Aim of the exercise: What is needed here is an exact repetition of the records below, beginning at the line that has "DFT results" and stopping after the line that has "36-atom cell, μi".

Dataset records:
|---|
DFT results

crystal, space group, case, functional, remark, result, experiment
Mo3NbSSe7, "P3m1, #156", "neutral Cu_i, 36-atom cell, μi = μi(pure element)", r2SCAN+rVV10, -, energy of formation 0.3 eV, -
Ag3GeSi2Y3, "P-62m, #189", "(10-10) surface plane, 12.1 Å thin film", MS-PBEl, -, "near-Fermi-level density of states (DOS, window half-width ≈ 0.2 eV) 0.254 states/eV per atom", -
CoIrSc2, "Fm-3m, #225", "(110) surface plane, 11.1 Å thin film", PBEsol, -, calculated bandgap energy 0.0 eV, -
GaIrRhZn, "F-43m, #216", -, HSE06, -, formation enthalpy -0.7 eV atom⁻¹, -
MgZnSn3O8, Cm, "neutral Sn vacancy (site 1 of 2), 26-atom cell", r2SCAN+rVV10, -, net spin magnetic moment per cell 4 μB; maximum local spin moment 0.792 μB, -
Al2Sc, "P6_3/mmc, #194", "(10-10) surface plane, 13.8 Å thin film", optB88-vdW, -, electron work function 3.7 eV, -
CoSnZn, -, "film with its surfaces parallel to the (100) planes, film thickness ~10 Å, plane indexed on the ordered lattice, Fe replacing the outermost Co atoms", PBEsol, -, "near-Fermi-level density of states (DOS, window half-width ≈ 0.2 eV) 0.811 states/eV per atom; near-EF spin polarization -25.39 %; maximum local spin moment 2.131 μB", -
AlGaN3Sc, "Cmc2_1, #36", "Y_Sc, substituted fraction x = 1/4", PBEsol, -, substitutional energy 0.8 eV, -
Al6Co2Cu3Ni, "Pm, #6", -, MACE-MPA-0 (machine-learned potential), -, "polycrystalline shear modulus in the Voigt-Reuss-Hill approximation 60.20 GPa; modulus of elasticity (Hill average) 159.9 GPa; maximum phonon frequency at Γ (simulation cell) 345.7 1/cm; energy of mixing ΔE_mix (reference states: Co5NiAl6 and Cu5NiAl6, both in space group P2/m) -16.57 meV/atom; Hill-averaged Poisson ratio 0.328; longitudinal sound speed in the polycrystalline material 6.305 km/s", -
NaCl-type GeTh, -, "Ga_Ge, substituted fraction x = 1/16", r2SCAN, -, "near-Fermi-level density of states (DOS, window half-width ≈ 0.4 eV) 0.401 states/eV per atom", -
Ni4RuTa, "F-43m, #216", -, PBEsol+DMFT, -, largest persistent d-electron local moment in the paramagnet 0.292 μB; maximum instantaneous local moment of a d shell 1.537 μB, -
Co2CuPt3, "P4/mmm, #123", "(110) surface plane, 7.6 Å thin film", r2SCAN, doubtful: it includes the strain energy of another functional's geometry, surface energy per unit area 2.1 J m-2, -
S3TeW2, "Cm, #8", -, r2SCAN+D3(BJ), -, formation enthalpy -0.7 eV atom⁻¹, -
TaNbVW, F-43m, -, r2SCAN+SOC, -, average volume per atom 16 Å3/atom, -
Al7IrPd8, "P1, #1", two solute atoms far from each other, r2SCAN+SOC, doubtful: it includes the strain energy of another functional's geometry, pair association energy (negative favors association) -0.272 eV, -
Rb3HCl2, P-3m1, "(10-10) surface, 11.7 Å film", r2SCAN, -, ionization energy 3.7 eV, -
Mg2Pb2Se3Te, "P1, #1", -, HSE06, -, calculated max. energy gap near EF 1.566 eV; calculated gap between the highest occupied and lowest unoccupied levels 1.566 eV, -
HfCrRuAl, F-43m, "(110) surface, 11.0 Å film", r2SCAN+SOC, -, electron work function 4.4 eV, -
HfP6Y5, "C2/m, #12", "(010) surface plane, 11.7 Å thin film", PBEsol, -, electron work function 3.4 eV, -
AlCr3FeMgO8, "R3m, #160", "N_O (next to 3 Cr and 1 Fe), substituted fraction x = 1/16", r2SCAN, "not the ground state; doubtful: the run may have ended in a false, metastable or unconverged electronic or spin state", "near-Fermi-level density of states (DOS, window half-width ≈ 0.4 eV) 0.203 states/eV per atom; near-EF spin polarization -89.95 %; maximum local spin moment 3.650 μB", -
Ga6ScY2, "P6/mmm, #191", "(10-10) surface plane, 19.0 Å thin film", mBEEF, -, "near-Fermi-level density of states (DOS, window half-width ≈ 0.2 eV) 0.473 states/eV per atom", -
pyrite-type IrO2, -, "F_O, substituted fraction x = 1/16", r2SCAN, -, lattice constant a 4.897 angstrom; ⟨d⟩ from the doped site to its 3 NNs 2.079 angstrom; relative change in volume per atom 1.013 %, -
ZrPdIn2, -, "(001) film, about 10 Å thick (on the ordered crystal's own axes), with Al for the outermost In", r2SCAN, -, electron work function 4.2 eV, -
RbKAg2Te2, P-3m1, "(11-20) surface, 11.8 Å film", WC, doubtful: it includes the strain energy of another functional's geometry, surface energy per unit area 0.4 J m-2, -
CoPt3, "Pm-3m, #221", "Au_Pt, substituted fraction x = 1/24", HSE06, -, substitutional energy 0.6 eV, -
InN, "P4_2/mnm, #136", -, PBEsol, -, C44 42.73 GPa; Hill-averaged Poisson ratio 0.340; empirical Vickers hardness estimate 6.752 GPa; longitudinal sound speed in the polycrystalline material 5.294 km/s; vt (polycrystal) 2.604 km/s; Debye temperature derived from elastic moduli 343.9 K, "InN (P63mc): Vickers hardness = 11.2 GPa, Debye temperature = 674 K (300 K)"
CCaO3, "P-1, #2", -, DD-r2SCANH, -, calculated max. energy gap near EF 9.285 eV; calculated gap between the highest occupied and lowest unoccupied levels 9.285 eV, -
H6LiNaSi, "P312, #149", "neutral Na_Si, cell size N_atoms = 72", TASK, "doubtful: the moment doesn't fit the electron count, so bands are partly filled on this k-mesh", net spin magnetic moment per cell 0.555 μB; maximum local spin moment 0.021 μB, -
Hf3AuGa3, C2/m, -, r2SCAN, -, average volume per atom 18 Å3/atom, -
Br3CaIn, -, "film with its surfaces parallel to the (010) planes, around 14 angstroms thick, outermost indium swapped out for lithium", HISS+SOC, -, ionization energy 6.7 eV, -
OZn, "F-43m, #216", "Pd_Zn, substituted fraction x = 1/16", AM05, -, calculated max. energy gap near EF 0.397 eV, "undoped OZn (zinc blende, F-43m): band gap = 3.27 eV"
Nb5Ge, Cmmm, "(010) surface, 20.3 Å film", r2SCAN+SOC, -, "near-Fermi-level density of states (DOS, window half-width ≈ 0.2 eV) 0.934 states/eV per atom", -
|---|
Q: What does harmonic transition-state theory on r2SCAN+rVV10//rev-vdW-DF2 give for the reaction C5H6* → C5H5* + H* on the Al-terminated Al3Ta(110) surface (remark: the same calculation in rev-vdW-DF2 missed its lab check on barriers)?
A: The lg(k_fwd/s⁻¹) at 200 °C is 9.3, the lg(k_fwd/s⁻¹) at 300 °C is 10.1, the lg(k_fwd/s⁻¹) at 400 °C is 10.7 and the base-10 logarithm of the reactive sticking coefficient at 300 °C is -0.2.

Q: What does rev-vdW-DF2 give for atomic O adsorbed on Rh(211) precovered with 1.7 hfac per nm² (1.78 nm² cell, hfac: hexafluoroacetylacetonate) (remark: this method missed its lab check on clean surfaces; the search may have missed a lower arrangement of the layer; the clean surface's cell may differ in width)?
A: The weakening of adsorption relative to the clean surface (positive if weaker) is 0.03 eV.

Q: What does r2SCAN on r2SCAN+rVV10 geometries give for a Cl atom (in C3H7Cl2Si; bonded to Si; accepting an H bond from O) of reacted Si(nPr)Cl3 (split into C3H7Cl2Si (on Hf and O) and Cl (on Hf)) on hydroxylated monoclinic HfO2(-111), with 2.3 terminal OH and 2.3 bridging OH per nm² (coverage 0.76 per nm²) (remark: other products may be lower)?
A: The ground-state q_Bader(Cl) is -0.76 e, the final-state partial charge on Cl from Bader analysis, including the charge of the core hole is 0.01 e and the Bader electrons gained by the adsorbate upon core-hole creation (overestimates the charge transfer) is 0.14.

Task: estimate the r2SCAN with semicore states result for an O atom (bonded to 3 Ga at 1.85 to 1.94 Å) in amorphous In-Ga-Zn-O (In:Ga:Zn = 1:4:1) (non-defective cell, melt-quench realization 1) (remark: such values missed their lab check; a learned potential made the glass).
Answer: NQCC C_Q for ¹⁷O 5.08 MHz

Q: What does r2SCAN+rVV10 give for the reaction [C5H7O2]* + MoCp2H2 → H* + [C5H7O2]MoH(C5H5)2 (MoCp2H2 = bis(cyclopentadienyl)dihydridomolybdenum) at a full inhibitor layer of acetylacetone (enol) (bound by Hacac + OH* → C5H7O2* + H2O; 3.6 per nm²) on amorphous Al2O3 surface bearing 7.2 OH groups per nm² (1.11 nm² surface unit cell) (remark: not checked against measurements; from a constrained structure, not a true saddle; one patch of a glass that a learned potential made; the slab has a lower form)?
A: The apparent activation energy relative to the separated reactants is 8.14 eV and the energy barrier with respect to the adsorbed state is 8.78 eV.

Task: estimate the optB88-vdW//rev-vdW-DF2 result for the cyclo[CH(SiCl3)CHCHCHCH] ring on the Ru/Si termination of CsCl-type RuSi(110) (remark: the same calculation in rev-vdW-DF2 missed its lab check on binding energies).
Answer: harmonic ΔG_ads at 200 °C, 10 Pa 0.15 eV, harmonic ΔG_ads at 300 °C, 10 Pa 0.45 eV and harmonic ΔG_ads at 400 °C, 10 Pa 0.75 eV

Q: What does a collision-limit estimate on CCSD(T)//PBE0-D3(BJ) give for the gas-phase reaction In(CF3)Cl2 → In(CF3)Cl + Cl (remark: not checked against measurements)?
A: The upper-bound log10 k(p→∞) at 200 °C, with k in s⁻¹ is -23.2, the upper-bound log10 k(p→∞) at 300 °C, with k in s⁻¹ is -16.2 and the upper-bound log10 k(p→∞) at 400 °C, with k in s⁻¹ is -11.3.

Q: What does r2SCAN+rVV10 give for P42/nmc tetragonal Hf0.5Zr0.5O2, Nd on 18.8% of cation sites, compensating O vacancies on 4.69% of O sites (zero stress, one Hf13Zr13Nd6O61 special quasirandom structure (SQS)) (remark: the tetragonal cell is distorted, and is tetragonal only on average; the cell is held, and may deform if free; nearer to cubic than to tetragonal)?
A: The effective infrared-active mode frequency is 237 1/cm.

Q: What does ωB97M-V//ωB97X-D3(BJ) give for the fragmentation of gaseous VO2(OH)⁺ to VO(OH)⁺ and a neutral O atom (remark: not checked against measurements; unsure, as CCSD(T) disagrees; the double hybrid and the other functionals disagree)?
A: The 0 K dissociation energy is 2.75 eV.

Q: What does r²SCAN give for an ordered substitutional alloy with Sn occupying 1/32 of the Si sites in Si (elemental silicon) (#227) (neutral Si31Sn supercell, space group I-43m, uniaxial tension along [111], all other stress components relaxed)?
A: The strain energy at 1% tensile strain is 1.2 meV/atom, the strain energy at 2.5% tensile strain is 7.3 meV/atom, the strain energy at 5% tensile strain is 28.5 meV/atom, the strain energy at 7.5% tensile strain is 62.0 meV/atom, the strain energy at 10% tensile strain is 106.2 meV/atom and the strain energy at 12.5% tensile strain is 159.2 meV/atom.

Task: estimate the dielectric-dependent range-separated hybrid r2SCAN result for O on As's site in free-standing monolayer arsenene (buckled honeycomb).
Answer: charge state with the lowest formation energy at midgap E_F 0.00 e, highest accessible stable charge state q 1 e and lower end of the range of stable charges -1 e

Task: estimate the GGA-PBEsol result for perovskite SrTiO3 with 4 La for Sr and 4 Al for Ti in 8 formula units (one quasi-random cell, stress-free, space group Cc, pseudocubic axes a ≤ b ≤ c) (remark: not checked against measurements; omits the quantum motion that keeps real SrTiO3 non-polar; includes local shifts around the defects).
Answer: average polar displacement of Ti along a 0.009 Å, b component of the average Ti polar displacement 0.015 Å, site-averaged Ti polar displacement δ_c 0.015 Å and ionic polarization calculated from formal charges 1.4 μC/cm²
|---|
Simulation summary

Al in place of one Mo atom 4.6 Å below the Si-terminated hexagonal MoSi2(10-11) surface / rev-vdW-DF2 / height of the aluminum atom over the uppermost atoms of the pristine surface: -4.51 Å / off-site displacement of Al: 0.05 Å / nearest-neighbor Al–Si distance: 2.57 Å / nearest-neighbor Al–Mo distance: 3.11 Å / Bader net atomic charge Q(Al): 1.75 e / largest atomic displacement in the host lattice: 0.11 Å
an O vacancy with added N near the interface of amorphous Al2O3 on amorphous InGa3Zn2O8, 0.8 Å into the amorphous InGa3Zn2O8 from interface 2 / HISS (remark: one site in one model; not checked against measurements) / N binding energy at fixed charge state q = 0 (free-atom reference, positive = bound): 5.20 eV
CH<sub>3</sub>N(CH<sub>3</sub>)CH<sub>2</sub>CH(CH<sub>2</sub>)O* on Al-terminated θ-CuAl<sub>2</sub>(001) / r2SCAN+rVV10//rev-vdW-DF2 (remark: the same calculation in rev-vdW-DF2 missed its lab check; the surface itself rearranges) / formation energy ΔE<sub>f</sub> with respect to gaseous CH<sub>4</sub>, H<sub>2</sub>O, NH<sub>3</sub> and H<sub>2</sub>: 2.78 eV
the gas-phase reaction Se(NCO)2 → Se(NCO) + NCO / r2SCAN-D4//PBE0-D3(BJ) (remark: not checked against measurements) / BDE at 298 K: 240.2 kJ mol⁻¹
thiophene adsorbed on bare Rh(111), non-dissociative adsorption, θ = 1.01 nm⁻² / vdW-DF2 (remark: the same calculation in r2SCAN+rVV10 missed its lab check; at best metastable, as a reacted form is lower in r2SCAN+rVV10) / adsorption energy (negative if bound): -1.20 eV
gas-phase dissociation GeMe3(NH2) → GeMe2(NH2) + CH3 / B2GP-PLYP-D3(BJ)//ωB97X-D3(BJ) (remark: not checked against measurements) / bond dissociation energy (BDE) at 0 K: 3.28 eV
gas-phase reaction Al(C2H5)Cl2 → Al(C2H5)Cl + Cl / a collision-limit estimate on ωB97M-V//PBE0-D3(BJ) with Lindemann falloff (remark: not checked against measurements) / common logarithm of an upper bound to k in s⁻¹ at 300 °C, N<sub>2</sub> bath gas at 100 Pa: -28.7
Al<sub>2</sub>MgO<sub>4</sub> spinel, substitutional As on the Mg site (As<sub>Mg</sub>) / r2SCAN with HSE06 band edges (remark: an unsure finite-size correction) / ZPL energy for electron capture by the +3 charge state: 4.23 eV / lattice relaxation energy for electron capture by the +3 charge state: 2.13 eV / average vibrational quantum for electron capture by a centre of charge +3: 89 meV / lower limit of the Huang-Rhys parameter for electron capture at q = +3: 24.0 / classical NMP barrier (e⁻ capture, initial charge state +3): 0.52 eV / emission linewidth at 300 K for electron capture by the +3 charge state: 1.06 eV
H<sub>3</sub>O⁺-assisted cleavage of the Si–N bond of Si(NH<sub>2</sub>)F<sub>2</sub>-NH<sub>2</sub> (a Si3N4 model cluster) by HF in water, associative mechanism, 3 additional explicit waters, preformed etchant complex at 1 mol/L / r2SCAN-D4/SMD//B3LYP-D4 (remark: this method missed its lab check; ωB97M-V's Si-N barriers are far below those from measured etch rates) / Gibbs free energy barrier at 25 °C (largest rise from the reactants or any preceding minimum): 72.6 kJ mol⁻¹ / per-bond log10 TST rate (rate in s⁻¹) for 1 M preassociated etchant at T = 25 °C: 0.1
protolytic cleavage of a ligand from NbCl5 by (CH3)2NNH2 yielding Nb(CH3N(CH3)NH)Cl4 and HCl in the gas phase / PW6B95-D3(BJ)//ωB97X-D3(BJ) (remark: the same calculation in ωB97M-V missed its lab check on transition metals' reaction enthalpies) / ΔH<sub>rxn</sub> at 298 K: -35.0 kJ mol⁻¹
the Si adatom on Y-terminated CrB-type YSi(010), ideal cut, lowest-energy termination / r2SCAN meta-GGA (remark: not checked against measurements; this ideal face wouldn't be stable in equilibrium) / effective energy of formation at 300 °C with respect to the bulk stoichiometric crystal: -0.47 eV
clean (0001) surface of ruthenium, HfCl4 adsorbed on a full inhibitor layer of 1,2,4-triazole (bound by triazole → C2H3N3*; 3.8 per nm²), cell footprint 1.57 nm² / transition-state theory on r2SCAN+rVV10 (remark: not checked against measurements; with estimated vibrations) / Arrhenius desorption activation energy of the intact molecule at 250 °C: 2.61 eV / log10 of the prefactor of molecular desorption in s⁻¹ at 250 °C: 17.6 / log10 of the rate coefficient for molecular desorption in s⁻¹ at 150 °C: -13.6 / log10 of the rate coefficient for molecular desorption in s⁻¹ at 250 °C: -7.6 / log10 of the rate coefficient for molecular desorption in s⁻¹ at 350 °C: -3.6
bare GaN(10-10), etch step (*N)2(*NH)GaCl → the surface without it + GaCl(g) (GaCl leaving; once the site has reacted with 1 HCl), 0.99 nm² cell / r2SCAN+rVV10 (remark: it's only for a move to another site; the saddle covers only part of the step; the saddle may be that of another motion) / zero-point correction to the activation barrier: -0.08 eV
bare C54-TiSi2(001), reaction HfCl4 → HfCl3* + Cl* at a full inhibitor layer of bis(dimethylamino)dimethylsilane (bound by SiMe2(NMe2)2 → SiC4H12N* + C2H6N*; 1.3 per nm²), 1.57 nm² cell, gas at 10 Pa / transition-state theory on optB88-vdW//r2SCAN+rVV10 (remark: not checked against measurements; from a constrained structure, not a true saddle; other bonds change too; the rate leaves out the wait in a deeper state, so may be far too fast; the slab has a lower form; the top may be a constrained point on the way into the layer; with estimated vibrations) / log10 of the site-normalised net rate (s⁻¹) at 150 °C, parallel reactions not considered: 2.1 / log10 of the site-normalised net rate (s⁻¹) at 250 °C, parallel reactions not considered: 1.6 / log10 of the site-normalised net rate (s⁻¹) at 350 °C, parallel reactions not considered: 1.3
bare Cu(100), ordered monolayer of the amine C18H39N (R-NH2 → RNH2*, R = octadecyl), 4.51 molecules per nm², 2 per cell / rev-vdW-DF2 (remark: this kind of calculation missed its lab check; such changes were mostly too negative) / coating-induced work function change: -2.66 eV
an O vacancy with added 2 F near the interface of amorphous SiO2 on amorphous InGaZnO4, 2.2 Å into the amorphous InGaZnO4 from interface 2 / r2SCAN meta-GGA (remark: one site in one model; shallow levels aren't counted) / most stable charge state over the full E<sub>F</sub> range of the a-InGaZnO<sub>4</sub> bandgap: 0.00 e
|---|
Exercise result:
DFT results

crystal, space group, case, functional, remark, result, experiment
Mo3NbSSe7, "P3m1, #156", "neutral Cu_i, 36-atom cell, μi = μi(pure element)", r2SCAN+rVV10, -, energy of formation 0.3 eV, -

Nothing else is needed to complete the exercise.